## [WORK ITEM]
Every line from the one with "633 nm 2.01" to the one with "PtZrB2Se6; R-3; neutral", including those two, is to be copied exactly; all other lines of the entries below are left out.

────────────────────

tellurium in titanium at 550 K by ML-r²SCAN => free energy of segregation to grain boundaries -0.45 eV
zinc in silver at 850 K by ML-r²SCAN => free energy of segregation to grain boundaries -0.14 eV
I in Al at 800 K by ML-r²SCAN => free energy of segregation to grain boundaries -1.76 eV
Tl in Al at 700 K by ML-r²SCAN => free energy of segregation to grain boundaries -0.75 eV
V in Ta at 850 K by ML-r²SCAN => free energy of segregation to grain boundaries -0.35 eV
sulfur in aluminum at 400 K by ML-r²SCAN => free energy of segregation to grain boundaries -1.10 eV
mercury in gold at 850 K by ML-r²SCAN => free energy of segregation to grain boundaries -0.25 eV
gallium in ruthenium at 400 K by ML-r²SCAN => free energy of segregation to grain boundaries -0.53 eV
tin in silver at 400 K by ML-r²SCAN => free energy of segregation to grain boundaries -0.17 eV
Ga solute in hcp Co at 600 K by ML-r²SCAN => free energy of segregation to grain boundaries -0.17 eV
Sc in Cu at 700 K by ML-r²SCAN => free energy of segregation to grain boundaries -0.80 eV
B in Mo at 550 K by ML-r²SCAN => free energy of segregation to grain boundaries -2.96 eV
hydrogen in aluminum at 900 K by ML-r²SCAN => free energy of segregation to grain boundaries -0.18 eV
rhodium in copper at 550 K by ML-r²SCAN => free energy of segregation to grain boundaries -0.13 eV
nitrogen in tungsten at 600 K by ML-r²SCAN => free energy of segregation to grain boundaries -2.84 eV
chromium in silver at 900 K by ML-r²SCAN => free energy of segregation to grain boundaries -0.03 eV
Na in Ti at 500 K by ML-r²SCAN => free energy of segregation to grain boundaries -0.28 eV
iron in tantalum at 500 K by ML-r²SCAN => free energy of segregation to grain boundaries -0.92 eV
cadmium in aluminum at 850 K by ML-r²SCAN => free energy of segregation to grain boundaries -0.37 eV
Ru in Mo at 450 K by ML-r²SCAN => free energy of segregation to grain boundaries -0.99 eV
Nb solute in hcp Co at 600 K by ML-r²SCAN => free energy of segregation to grain boundaries -0.49 eV
potassium in gold at 900 K by ML-r²SCAN => free energy of segregation to grain boundaries -0.90 eV
arsenic in titanium at 700 K by ML-r²SCAN => free energy of segregation to grain boundaries -0.46 eV
boron in tantalum at 450 K by ML-r²SCAN => free energy of segregation to grain boundaries -2.65 eV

ML estimates for known or invented materials (not first-principles results):

Q: What does ML-DFT-r2SCAN give for tetragonal TiAuZn₆ in #123?
A: The hydrostatic bulk modulus is 114 GPa.

Task: estimate the ML-r²SCAN+rVV10 and r²SCAN result for monoclinic Na₃Bi₂PuS₆ in #12.
Answer: mean longitudinal polar phonon 30 meV

Q: What does ML-r²SCAN+rVV10 give for a fcc Al(100)/tetragonal Cu₂ZnGeSe₄(001) junction?
A: The interface dipole is -0.2 eV.

Task: estimate the ML-r²SCAN+rVV10 result for amorphous Zr–Bi–Ta–Hf–O (22.6 at.% Zr, 8.2 at.% Bi, 2.4 at.% Ta, 1 at.% Hf and 65.7 at.% O) (remark: a learned potential made the glass).
Answer: mean coordination of the cations 6.2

Neural-network predictions for materials that may not exist (not calculations):

Crystal  Symmetry  Theory  Remark  Result
CaHf4Mg3N8  C2, monoclinic  ML-r2SCAN meta-GGA  -  widest phonon gap 4 cm-1
Y2Mg3NiIrRh  Amm2  ML-r2SCAN meta-GGA  -  absorption of a small sphere in water (400 to 700 nm) 18 μm²/μm³
La3RuSn  P-1, triclinic  ML-r2SCAN meta-GGA  -  least unscreened plasma energy over polarisations 1.8 eV
Ti3AgO  Imma, orthorhombic  ML-r2SCAN meta-GGA  -  density 6.3 g/cm³
NiRhIr2  Pmm2, orthorhombic  ML-r2SCAN meta-GGA  -  resistivity times mean free path along best axis 5.1 ×10⁻¹⁶ Ω m²
film of Cu(111) on BaO(001)  -  ML-r2SCAN+rVV10  -  spacing 2.6 Å
amorphous Sn0.83Sr0.17O1.83  -  ML-r2SCAN with HSE06's shift  a learned potential made the glass; this method failed a lab check  refractive index at 633 nm 2.01
Ba2Ag2In3  C2/m, monoclinic  ML-r2SCAN meta-GGA  -  interband ε2 (1.25 eV) 27
CaAgTlBr6  P42nm, tetragonal  ML-r2SCAN meta-GGA  -  largest longitudinal d 4 pC/N
Ga7FeO12  Pc, monoclinic  ML-r2SCANh  -  estimated band gap with spin-orbit coupling 3.5 eV
Ce2Au2RhSi  P3m1  ML-r2SCAN meta-GGA  -  interband ε2 (1.5 eV) 26
Mg4TaNb3N8  R-3m, rhombohedral  ML-r2SCAN meta-GGA  probably metallic, and in good metals electrons carry most of the heat  minimum lattice thermal conductivity 2.1 W/(m K)
AgSn2Te3  Immm, orthorhombic  ML-r2SCAN meta-GGA  -  states at Fermi level 0.38 per eV per atom
Co3Rh5O12  C2/m, monoclinic  ML-r2SCAN+U  -  distance to the next valence band of its spin 0.01 eV
F-43m NbRuSb(110) on top of P41212 TeO2(101)  -  ML-r2SCAN+rVV10 with HSE06 band edges  -  conduction offset (film less substrate) -0.9 eV
Ba7Ca7Au10  C2/m  ML-r2SCAN meta-GGA  -  resistivity times mean free path along best axis 29 ×10⁻¹⁶ Ω m²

Compound; Space group; System; Functional; Remark; Result
Pm-3m ErMg(110) on C2/c GdNbO4(110), fit 2; -; -; ML-r2SCAN+rVV10; this method failed a lab check; work of separation 1.65 J/m²
Pa2IrS6; P21/c; -; ML-r2SCAN+rVV10; -; bulk modulus 92 GPa
Mg3SrSe4; Pmn21; at 300 K; ML-r2SCAN+rVV10; -; isotopically pure lattice thermal conductivity 3.4 W/(m K)
LaIr5 on a c-BN(110) substrate; -; -; ML-r2SCAN with HSE06 band edges; this method failed a lab check; electron barrier 2.64 eV
PtZrB2Se6; R-3; neutral Se monovacancy (V_Se), Se-rich; ML-r2SCAN+U; -; formation energy 2.61 eV
calcium pyrotantalate (Ca2Ta2O7); Fd-3m; Ta self-interstitial (Ta_i), in the growth that favours it most; ML-r2SCAN with HSE06 band edges; further charges may be stable; formation energy with Fermi level in mid gap 0.60 eV
Ba0.5Sr0.5Zr0.5Hf0.5O3/PbHfxTi1−xO3 (x = 0.75) heterojunction on a (001) La0.5Bi0.5ScO3 substrate; -; -; an ML model of a dielectric-dependent hybrid + SOC; this method failed a lab check; hole barrier from the first layer into the second -1.33 eV
Al2Pd8Ni; F-43m; -; ML-r2SCAN; -; bulk modulus 174 GPa
amorphous Ga58Ge3Se29Te10; -; -; ML-r2SCAN+rVV10; a learned potential made the glass; formation energy -0.31 eV/atom
Rh2HoSi2; I4/mmm; -; ML-r2SCAN; -; formation energy -1.20 eV/atom
RhZrMg; P4/nmm; (001) surface; an ML model of the study of adsorption in HSE06 (starting from r2SCAN's structures); -; adsorption energy of O by HSE06 -1.56 eV
SnRb2O2; P2_12_12_1; at 300 K; ML-r2SCAN; -; isotopically pure lattice thermal conductivity 0.80 W/(m K)
Bi2Tl2Se3S3; Pnma; -; ML-HSE06; -; electronic permittivity 12.0
Pb3ZrHfBr3Cl11; Pnma; -; ML-r2SCAN; -; formation energy -1.71 eV/atom
strontium fluoride (110) (fluorite type)–platinum(111) interface; -; -; ML-r2SCAN+rVV10 with HSE06 band edges; -; electron barrier 5.29 eV
KxAg1−xSbO3 (x = 0.5)/KTaxNb1−xO3 (x = 0.75) heterojunction on a (001) KTaO3 substrate; -; -; an ML model of a dielectric-dependent hybrid + SOC; this method failed a lab check; hole barrier from the first layer into the second 0.56 eV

────────────────────

## [EXPECTED ANSWER]
amorphous Sn0.83Sr0.17O1.83  -  ML-r2SCAN with HSE06's shift  a learned potential made the glass; this method failed a lab check  refractive index at 633 nm 2.01
Ba2Ag2In3  C2/m, monoclinic  ML-r2SCAN meta-GGA  -  interband ε2 (1.25 eV) 27
CaAgTlBr6  P42nm, tetragonal  ML-r2SCAN meta-GGA  -  largest longitudinal d 4 pC/N
Ga7FeO12  Pc, monoclinic  ML-r2SCANh  -  estimated band gap with spin-orbit coupling 3.5 eV
Ce2Au2RhSi  P3m1  ML-r2SCAN meta-GGA  -  interband ε2 (1.5 eV) 26
Mg4TaNb3N8  R-3m, rhombohedral  ML-r2SCAN meta-GGA  probably metallic, and in good metals electrons carry most of the heat  minimum lattice thermal conductivity 2.1 W/(m K)
AgSn2Te3  Immm, orthorhombic  ML-r2SCAN meta-GGA  -  states at Fermi level 0.38 per eV per atom
Co3Rh5O12  C2/m, monoclinic  ML-r2SCAN+U  -  distance to the next valence band of its spin 0.01 eV
F-43m NbRuSb(110) on top of P41212 TeO2(101)  -  ML-r2SCAN+rVV10 with HSE06 band edges  -  conduction offset (film less substrate) -0.9 eV
Ba7Ca7Au10  C2/m  ML-r2SCAN meta-GGA  -  resistivity times mean free path along best axis 29 ×10⁻¹⁶ Ω m²

Compound; Space group; System; Functional; Remark; Result
Pm-3m ErMg(110) on C2/c GdNbO4(110), fit 2; -; -; ML-r2SCAN+rVV10; this method failed a lab check; work of separation 1.65 J/m²
Pa2IrS6; P21/c; -; ML-r2SCAN+rVV10; -; bulk modulus 92 GPa
Mg3SrSe4; Pmn21; at 300 K; ML-r2SCAN+rVV10; -; isotopically pure lattice thermal conductivity 3.4 W/(m K)
LaIr5 on a c-BN(110) substrate; -; -; ML-r2SCAN with HSE06 band edges; this method failed a lab check; electron barrier 2.64 eV
PtZrB2Se6; R-3; neutral Se monovacancy (V_Se), Se-rich; ML-r2SCAN+U; -; formation energy 2.61 eV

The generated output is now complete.